* [WHAT IS BEING ASKED] From the data below, set down exactly the lines between the one holding "We ran DFT (PBEsol) on Pt4GeHf" and the one holding "We ran r2SCAN", inclusive, and no others.

[EXTRACTED ENTRIES Boundary: Start]

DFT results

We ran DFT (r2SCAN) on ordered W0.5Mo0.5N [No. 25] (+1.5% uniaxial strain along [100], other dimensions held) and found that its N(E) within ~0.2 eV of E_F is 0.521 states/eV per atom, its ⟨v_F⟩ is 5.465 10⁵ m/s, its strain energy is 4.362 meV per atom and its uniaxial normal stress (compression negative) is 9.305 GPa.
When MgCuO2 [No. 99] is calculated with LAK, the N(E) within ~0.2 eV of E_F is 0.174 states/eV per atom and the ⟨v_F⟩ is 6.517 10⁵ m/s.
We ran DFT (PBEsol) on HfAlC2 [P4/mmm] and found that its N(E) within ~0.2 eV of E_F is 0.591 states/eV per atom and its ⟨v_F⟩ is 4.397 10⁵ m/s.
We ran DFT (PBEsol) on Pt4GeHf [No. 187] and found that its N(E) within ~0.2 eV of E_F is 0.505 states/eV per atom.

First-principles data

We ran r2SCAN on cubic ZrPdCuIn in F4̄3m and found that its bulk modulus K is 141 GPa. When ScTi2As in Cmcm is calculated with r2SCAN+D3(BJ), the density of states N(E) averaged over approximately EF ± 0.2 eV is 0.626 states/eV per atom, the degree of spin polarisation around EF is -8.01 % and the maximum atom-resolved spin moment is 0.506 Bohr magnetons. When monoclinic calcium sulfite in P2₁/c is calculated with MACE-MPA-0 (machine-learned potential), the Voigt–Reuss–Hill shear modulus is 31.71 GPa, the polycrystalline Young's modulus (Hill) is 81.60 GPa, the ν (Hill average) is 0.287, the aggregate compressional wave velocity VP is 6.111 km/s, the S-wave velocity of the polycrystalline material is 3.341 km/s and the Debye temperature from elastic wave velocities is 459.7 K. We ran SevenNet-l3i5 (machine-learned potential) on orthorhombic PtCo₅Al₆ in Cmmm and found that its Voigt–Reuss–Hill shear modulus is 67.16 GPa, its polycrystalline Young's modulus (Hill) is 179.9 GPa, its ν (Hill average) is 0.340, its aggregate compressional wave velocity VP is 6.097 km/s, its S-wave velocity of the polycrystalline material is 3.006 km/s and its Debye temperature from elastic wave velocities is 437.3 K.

[EXTRACTED ENTRIES Boundary: End]
[EXTRACTED ENTRIES Boundary: Start]

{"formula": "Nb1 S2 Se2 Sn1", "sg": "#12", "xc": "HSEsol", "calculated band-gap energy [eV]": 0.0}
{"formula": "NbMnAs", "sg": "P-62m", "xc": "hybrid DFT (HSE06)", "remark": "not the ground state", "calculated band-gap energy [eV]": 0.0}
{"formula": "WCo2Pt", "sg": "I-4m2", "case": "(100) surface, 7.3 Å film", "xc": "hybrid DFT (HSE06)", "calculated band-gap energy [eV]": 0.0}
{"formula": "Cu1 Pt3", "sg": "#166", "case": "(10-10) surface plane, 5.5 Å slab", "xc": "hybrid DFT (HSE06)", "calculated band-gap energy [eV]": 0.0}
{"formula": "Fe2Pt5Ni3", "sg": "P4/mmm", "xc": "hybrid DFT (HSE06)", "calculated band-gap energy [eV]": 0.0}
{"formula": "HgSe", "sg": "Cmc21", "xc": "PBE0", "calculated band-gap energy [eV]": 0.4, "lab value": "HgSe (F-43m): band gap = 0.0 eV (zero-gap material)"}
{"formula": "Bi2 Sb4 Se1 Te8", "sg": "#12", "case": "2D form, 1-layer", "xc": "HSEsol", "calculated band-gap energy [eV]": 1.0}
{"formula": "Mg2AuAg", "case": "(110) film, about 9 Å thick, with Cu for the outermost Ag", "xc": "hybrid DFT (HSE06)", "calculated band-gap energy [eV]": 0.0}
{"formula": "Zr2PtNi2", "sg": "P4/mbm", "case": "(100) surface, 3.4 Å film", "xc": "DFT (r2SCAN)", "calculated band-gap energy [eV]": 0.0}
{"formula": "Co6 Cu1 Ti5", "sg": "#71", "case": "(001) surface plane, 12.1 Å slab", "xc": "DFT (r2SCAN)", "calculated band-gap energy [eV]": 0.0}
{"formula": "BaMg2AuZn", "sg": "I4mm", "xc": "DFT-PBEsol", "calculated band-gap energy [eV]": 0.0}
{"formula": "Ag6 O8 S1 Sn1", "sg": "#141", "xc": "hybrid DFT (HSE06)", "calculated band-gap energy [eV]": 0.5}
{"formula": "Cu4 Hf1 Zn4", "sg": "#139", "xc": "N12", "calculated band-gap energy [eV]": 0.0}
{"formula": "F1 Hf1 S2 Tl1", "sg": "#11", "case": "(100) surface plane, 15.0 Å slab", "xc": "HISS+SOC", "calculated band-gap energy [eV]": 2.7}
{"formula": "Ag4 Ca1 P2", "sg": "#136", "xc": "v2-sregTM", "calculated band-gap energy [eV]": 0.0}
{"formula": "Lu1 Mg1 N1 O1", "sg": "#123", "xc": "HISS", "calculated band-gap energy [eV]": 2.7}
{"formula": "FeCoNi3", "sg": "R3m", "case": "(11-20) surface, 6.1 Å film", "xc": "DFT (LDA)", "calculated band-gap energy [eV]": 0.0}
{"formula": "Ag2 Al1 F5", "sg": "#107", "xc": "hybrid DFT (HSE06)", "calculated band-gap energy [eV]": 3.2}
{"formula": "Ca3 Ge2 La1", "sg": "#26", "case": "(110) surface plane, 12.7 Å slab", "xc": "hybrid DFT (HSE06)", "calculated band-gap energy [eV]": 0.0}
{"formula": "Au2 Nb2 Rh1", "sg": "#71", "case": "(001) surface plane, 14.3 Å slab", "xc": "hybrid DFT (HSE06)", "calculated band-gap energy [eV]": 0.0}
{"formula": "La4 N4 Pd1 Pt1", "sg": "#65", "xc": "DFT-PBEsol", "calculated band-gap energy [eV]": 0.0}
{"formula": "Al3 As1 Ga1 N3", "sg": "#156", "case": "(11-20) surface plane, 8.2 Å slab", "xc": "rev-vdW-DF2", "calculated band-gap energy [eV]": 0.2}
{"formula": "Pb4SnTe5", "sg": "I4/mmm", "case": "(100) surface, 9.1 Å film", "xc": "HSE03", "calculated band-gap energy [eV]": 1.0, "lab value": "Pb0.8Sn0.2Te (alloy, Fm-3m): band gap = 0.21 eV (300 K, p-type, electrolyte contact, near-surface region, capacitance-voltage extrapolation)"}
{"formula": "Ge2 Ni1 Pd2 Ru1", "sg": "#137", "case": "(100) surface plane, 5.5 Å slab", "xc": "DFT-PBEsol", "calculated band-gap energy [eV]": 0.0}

[EXTRACTED ENTRIES Boundary: End]

* [RESULT FOR THIS EXERCISE]
We ran DFT (PBEsol) on Pt4GeHf [No. 187] and found that its N(E) within ~0.2 eV of E_F is 0.505 states/eV per atom.

First-principles data

We ran r2SCAN on cubic ZrPdCuIn in F4̄3m and found that its bulk modulus K is 141 GPa. When ScTi2As in Cmcm is calculated with r2SCAN+D3(BJ), the density of states N(E) averaged over approximately EF ± 0.2 eV is 0.626 states/eV per atom, the degree of spin polarisation around EF is -8.01 % and the maximum atom-resolved spin moment is 0.506 Bohr magnetons. When monoclinic calcium sulfite in P2₁/c is calculated with MACE-MPA-0 (machine-learned potential), the Voigt–Reuss–Hill shear modulus is 31.71 GPa, the polycrystalline Young's modulus (Hill) is 81.60 GPa, the ν (Hill average) is 0.287, the aggregate compressional wave velocity VP is 6.111 km/s, the S-wave velocity of the polycrystalline material is 3.341 km/s and the Debye temperature from elastic wave velocities is 459.7 K. We ran SevenNet-l3i5 (machine-learned potential) on orthorhombic PtCo₅Al₆ in Cmmm and found that its Voigt–Reuss–Hill shear modulus is 67.16 GPa, its polycrystalline Young's modulus (Hill) is 179.9 GPa, its ν (Hill average) is 0.340, its aggregate compressional wave velocity VP is 6.097 km/s, its S-wave velocity of the polycrystalline material is 3.006 km/s and its Debye temperature from elastic wave velocities is 437.3 K.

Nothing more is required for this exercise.